■ Goal of the exercise: Locate the word "Cmmm" in the entries below, then gather every line that holds it.

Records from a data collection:
++++++++++++++++++++

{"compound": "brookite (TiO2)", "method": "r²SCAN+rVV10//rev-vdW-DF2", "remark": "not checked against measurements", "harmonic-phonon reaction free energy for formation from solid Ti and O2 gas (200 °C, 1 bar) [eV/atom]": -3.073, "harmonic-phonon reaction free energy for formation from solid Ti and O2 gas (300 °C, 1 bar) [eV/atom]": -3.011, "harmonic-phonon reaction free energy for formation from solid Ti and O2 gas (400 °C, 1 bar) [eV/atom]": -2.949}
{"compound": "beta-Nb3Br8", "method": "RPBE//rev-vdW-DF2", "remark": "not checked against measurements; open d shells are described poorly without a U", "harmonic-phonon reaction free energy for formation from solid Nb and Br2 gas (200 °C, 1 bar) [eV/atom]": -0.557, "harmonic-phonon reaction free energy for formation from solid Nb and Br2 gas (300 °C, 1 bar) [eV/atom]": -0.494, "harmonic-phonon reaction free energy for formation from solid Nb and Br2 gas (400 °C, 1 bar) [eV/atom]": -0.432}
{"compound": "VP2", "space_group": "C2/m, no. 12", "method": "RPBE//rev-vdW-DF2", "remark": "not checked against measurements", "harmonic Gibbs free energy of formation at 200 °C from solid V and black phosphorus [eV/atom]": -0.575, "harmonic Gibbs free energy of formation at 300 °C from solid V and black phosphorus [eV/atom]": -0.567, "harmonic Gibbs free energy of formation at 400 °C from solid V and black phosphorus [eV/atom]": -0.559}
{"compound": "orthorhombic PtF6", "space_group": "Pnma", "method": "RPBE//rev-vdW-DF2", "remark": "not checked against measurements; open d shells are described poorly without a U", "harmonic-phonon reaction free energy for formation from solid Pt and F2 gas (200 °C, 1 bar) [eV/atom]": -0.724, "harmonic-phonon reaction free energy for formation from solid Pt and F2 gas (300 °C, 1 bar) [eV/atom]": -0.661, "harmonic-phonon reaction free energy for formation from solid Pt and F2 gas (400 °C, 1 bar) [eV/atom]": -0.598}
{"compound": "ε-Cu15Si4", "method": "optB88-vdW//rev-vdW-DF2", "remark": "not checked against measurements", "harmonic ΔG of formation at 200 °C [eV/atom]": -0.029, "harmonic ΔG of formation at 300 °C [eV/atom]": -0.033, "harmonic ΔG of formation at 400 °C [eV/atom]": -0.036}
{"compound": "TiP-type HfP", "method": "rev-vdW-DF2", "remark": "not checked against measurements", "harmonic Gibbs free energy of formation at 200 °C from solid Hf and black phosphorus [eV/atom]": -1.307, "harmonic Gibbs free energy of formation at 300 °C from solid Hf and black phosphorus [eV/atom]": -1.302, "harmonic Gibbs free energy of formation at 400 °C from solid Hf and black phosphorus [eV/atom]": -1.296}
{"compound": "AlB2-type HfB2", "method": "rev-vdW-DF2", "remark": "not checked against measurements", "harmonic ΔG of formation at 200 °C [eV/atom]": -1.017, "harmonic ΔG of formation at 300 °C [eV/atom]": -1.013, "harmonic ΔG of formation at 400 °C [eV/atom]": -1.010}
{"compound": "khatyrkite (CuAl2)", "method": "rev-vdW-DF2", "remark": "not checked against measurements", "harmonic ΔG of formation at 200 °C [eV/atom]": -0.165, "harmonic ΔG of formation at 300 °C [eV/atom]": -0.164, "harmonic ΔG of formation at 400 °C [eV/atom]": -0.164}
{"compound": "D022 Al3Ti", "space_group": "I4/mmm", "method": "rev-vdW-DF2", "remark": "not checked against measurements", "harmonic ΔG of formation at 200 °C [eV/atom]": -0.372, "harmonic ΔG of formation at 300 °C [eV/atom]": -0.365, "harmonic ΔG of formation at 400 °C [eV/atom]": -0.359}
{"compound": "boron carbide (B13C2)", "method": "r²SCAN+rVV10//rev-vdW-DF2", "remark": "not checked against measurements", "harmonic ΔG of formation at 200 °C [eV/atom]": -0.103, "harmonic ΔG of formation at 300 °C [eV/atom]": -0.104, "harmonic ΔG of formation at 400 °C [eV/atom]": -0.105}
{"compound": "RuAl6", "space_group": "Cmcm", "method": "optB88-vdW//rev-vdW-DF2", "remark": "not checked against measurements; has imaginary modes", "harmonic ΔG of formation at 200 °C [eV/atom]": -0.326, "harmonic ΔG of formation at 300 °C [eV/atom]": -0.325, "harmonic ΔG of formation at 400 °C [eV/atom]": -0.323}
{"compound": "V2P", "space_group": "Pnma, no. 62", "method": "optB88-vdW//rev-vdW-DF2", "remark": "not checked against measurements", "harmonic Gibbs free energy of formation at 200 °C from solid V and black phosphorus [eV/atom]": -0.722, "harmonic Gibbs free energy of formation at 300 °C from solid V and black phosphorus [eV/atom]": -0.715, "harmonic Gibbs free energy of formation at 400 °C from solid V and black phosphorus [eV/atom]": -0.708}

++++++++++++++++++++

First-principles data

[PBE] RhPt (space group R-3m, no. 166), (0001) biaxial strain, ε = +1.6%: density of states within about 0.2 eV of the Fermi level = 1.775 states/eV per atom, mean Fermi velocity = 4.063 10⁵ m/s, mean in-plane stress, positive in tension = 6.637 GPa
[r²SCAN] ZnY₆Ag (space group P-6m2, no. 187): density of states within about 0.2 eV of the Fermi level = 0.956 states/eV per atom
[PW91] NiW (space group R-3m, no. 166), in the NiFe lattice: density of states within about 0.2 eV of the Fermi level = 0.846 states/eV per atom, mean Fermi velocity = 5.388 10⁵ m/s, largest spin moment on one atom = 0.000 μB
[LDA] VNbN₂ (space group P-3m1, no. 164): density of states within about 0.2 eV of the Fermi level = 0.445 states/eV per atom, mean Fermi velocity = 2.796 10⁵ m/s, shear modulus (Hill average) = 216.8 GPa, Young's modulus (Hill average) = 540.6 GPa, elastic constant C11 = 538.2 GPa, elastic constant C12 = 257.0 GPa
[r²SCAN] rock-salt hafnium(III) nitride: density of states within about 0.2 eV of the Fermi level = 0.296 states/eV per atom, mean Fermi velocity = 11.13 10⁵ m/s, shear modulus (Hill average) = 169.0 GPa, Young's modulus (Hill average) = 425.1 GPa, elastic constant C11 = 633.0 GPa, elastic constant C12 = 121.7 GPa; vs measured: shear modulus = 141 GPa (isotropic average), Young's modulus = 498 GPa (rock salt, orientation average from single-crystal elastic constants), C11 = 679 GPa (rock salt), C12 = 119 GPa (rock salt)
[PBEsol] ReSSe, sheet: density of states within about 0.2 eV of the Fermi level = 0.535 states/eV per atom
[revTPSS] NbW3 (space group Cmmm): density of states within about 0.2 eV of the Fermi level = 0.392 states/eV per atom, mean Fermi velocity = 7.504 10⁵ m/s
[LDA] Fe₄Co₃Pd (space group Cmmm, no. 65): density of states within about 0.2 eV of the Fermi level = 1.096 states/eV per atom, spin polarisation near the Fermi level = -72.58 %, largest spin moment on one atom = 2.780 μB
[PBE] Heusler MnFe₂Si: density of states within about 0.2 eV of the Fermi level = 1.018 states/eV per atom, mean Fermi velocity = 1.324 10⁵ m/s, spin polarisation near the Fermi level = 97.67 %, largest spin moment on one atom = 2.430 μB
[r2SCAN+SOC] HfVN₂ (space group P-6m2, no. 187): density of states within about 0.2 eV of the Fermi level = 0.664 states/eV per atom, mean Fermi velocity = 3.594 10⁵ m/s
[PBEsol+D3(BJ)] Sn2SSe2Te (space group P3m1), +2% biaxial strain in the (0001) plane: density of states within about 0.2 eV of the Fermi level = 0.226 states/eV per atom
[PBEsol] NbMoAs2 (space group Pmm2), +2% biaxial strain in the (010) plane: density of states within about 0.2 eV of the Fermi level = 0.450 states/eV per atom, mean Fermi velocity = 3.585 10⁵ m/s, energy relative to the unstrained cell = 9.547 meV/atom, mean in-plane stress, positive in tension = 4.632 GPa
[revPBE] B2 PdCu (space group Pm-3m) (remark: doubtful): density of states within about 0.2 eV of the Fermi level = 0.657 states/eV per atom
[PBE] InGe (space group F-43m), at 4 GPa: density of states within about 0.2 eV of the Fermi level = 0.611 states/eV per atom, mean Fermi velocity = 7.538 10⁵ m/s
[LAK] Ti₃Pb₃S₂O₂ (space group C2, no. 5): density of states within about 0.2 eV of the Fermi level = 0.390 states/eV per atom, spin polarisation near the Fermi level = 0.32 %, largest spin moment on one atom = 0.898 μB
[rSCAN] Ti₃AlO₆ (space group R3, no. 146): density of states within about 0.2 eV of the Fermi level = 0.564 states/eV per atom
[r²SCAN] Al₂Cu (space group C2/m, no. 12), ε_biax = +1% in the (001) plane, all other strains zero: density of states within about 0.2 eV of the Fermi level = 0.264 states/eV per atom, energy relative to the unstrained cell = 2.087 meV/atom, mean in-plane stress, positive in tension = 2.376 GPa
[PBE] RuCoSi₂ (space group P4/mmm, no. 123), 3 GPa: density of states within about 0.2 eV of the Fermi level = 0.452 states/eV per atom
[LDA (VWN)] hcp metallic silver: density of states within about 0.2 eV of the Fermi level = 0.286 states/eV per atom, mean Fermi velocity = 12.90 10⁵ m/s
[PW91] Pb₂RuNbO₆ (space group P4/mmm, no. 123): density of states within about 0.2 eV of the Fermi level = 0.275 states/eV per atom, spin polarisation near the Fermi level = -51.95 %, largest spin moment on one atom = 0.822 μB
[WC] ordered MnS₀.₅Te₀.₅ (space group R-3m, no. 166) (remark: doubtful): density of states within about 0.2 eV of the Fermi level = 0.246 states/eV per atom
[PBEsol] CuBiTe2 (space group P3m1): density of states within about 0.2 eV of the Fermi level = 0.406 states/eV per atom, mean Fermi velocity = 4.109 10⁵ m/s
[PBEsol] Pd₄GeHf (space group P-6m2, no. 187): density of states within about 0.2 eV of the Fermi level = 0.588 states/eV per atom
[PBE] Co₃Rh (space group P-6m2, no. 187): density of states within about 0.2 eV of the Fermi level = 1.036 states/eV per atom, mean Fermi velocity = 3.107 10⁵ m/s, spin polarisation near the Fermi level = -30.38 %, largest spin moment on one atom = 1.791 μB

++++++++++++++++++++

■ The answer:
[revTPSS] NbW3 (space group Cmmm): density of states within about 0.2 eV of the Fermi level = 0.392 states/eV per atom, mean Fermi velocity = 7.504 10⁵ m/s
[LDA] Fe₄Co₃Pd (space group Cmmm, no. 65): density of states within about 0.2 eV of the Fermi level = 1.096 states/eV per atom, spin polarisation near the Fermi level = -72.58 %, largest spin moment on one atom = 2.780 μB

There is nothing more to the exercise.